• WHAT YOU HAVE TO DO:
Copy out exactly the line that contains "O 3.217 12.379 6.083" and all lines following it to the end of the data.

• RECORDS SHOWN:
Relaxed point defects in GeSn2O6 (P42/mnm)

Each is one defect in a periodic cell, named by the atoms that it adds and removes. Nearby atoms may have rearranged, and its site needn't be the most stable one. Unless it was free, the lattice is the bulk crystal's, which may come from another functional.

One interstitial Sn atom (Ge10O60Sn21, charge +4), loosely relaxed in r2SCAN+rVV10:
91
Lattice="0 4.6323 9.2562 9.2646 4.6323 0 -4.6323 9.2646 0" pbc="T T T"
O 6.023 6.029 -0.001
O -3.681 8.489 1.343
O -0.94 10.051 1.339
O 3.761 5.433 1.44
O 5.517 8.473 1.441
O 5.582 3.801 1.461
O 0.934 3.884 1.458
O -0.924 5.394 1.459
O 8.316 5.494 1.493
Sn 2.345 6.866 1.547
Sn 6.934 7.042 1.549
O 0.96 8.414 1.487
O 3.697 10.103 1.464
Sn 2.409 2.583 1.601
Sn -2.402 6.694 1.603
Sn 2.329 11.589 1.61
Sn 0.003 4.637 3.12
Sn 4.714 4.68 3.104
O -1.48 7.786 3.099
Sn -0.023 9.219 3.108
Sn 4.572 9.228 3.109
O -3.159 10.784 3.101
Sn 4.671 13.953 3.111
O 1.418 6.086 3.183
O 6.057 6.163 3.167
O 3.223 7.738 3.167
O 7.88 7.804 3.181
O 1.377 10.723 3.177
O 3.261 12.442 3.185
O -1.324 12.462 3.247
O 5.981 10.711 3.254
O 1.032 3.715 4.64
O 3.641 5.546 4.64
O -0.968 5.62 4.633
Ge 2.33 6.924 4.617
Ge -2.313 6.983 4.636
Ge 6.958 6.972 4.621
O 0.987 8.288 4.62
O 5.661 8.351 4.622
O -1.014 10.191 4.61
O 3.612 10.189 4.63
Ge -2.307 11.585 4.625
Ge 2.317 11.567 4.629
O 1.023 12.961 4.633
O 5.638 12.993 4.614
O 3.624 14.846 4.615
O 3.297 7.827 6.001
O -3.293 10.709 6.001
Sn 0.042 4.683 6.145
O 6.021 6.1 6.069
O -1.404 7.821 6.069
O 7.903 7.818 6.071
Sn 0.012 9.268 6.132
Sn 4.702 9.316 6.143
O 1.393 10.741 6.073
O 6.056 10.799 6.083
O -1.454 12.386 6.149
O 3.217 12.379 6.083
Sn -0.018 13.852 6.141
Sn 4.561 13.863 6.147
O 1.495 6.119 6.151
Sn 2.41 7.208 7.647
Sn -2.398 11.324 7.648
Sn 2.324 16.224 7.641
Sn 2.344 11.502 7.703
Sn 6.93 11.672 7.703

• YOUR SOLUTION:
O 3.217 12.379 6.083
Sn -0.018 13.852 6.141
Sn 4.561 13.863 6.147
O 1.495 6.119 6.151
Sn 2.41 7.208 7.647
Sn -2.398 11.324 7.648
Sn 2.324 16.224 7.641
Sn 2.344 11.502 7.703
Sn 6.93 11.672 7.703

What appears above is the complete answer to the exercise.